WORK ORDER => If a line contains "3.62 g/cm³; energy", it is the last one to write out; begin with the first line of the records and copy each exactly.
───── EXERCISE INPUT ─────
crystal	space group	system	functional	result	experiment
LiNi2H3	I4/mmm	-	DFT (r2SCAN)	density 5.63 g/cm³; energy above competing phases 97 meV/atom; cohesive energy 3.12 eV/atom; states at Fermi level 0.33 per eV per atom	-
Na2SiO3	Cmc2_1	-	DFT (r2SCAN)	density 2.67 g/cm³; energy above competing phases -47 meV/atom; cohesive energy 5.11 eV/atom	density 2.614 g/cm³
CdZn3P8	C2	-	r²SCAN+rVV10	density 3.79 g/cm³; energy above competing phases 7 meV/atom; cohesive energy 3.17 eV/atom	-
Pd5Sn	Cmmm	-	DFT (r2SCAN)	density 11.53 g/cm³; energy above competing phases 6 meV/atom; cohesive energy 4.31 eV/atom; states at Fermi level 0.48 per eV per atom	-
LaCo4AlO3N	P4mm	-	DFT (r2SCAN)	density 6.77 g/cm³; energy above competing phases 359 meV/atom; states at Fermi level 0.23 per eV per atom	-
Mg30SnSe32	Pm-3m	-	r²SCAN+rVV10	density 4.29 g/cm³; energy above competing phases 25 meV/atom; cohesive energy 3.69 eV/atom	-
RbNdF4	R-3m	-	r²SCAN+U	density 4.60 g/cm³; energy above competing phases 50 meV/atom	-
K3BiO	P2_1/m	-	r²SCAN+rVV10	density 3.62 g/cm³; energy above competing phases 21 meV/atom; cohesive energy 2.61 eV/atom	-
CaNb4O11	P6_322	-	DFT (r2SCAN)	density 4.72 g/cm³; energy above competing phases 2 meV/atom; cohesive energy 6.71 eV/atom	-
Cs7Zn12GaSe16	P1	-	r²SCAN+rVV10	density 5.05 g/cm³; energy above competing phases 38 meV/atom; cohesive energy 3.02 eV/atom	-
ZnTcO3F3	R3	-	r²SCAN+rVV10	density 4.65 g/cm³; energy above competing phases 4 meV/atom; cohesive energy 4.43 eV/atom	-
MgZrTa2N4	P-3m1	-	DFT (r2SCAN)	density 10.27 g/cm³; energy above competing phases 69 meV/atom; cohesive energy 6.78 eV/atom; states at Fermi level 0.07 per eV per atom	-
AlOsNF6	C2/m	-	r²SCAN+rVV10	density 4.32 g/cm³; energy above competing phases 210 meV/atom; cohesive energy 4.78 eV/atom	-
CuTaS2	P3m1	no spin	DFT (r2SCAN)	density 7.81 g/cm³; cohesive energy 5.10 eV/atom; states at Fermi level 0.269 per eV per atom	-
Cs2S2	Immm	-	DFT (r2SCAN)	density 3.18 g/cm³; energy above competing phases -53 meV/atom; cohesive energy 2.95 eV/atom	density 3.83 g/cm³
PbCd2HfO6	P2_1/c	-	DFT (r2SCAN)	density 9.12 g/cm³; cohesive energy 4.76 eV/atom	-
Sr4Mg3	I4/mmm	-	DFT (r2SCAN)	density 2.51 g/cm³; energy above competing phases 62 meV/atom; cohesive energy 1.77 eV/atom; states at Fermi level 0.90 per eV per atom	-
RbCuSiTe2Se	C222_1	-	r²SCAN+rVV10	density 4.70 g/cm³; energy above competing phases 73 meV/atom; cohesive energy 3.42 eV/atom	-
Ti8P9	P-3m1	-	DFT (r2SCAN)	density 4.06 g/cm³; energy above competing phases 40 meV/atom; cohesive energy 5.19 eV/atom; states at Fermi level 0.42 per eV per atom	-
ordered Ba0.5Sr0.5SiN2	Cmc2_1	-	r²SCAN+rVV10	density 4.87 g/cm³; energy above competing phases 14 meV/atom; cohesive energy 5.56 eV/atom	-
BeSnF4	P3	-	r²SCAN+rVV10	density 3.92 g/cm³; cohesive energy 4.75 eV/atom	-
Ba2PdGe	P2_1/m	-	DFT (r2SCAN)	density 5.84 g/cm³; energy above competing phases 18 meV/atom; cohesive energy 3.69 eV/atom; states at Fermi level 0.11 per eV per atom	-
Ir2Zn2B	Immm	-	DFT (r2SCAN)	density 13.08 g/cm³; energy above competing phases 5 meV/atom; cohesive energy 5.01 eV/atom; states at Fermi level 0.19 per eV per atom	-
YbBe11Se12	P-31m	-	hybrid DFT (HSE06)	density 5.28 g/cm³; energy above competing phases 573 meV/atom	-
─────
REPLY TO THE TASK =>
crystal	space group	system	functional	result	experiment
LiNi2H3	I4/mmm	-	DFT (r2SCAN)	density 5.63 g/cm³; energy above competing phases 97 meV/atom; cohesive energy 3.12 eV/atom; states at Fermi level 0.33 per eV per atom	-
Na2SiO3	Cmc2_1	-	DFT (r2SCAN)	density 2.67 g/cm³; energy above competing phases -47 meV/atom; cohesive energy 5.11 eV/atom	density 2.614 g/cm³
CdZn3P8	C2	-	r²SCAN+rVV10	density 3.79 g/cm³; energy above competing phases 7 meV/atom; cohesive energy 3.17 eV/atom	-
Pd5Sn	Cmmm	-	DFT (r2SCAN)	density 11.53 g/cm³; energy above competing phases 6 meV/atom; cohesive energy 4.31 eV/atom; states at Fermi level 0.48 per eV per atom	-
LaCo4AlO3N	P4mm	-	DFT (r2SCAN)	density 6.77 g/cm³; energy above competing phases 359 meV/atom; states at Fermi level 0.23 per eV per atom	-
Mg30SnSe32	Pm-3m	-	r²SCAN+rVV10	density 4.29 g/cm³; energy above competing phases 25 meV/atom; cohesive energy 3.69 eV/atom	-
RbNdF4	R-3m	-	r²SCAN+U	density 4.60 g/cm³; energy above competing phases 50 meV/atom	-
K3BiO	P2_1/m	-	r²SCAN+rVV10	density 3.62 g/cm³; energy above competing phases 21 meV/atom; cohesive energy 2.61 eV/atom	-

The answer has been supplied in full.